PROMPT
Within the data that follows, set down exactly the lines from the one containing "Answer: (0/−1) level relative to the valence band maximum 0.9" through the one containing "Answer: (0/−1) level relative to the valence band maximum 1.0", both ends included.

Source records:
____

Q: What does ML-r²SCAN with HSE06 band edges give for Sn on Al's site in InAlO3 [P63/mmc] (remark: further charges may be stable)?
A: The (0/−1) level relative to the valence band maximum is 4.0 eV.

Q: What does ML-r²SCAN+rVV10 with HSE06 band edges give for a missing selenium atom in Fe$_2$CuAgSe$_4$ [I-4] (remark: further charges may be stable)?
A: The (0/−1) level relative to the valence band maximum is 1.1 eV.

Task: estimate the ML-HSE06 result for Sr on Ge's site in SrGe2O5 [Pbam] (remark: further charges may be stable).
Answer: (0/−1) level relative to the valence band maximum 1.3 eV

Q: What does ML-HSE06 give for a missing silver atom in Ag$_3$PSe$_4$ [Pmn2$_1$] (remark: further charges may be stable)?
A: The (0/−1) level relative to the valence band maximum is 0.1 eV.

Task: estimate the ML-HSE06 result for a missing oxygen atom in V$_2$KO$_5$ [Pmmn] (remark: further charges may be stable).
Answer: (0/−1) level relative to the valence band maximum 2.0 eV

Task: estimate the ML-r²SCAN with HSE06 band edges result for antisite oxygen on the bromine sublattice in Pb$_2$ScO$_3$Br [P321] (remark: further charges may be stable).
Answer: (0/−1) level relative to the valence band maximum 0.9 eV

Q: What does ML-HSE06 give for nitrogen at the selenium position in Bi$_2$Se$_3$ [Cc] (remark: further charges may be stable)?
A: The (0/−1) level relative to the valence band maximum is 0.1 eV.

Task: estimate the ML-r²SCAN with HSE06 band edges result for nickel at the tin position in SnAuSc [F-43m] (remark: further charges may be stable).
Answer: (0/−1) level relative to the valence band maximum 0.0 eV

Task: estimate the ML-r²SCAN with HSE06 band edges result for Ga on S's site in Rh3GaS6 [Cmc21] (remark: further charges may be stable).
Answer: (0/−1) level relative to the valence band maximum 1.0 eV

Task: estimate the ML-HSE06 result for niobium at the magnesium position in Pt$_2$PdMgO$_6$ [Cmmm] (remark: further charges may be stable).
Answer: (0/−1) level relative to the valence band maximum 2.1 eV

Task: estimate the ML-r²SCAN+rVV10 with HSE06 band edges result for interstitial sulfur in SnCuLiS$_3$ [Cc] (remark: further charges may be stable).
Answer: (0/−1) level relative to the valence band maximum 1.3 eV

Q: What does ML-HSE06 give for antisite carbon on the boron sublattice in BC [P6$_3$mc] (remark: further charges may be stable)?
A: The (0/−1) level relative to the valence band maximum is 2.9 eV.

Task: estimate the ML-r²SCAN with HSE06 band edges result for arsenic at the oxygen position in ZnCa$_2$O$_3$ [Cmc2$_1$] (remark: further charges may be stable).
Answer: (0/−1) level relative to the valence band maximum 2.5 eV

Task: estimate the ML-DD-RSH-CAM result for nitrogen at the arsenic position in Sr$_3$As$_4$ [Fdd2] (remark: further charges may be stable).
Answer: (0/−1) level relative to the valence band maximum 1.3 eV

Q: What does ML-r²SCAN with HSE06 band edges give for nitrogen at the oxygen position in fresnoite (TiBa$_2$Si$_2$O$_8$) (remark: further charges may be stable)?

____

YOUR RESPONSE
Answer: (0/−1) level relative to the valence band maximum 0.9 eV

Q: What does ML-HSE06 give for nitrogen at the selenium position in Bi$_2$Se$_3$ [Cc] (remark: further charges may be stable)?
A: The (0/−1) level relative to the valence band maximum is 0.1 eV.

Task: estimate the ML-r²SCAN with HSE06 band edges result for nickel at the tin position in SnAuSc [F-43m] (remark: further charges may be stable).
Answer: (0/−1) level relative to the valence band maximum 0.0 eV

Task: estimate the ML-r²SCAN with HSE06 band edges result for Ga on S's site in Rh3GaS6 [Cmc21] (remark: further charges may be stable).
Answer: (0/−1) level relative to the valence band maximum 1.0 eV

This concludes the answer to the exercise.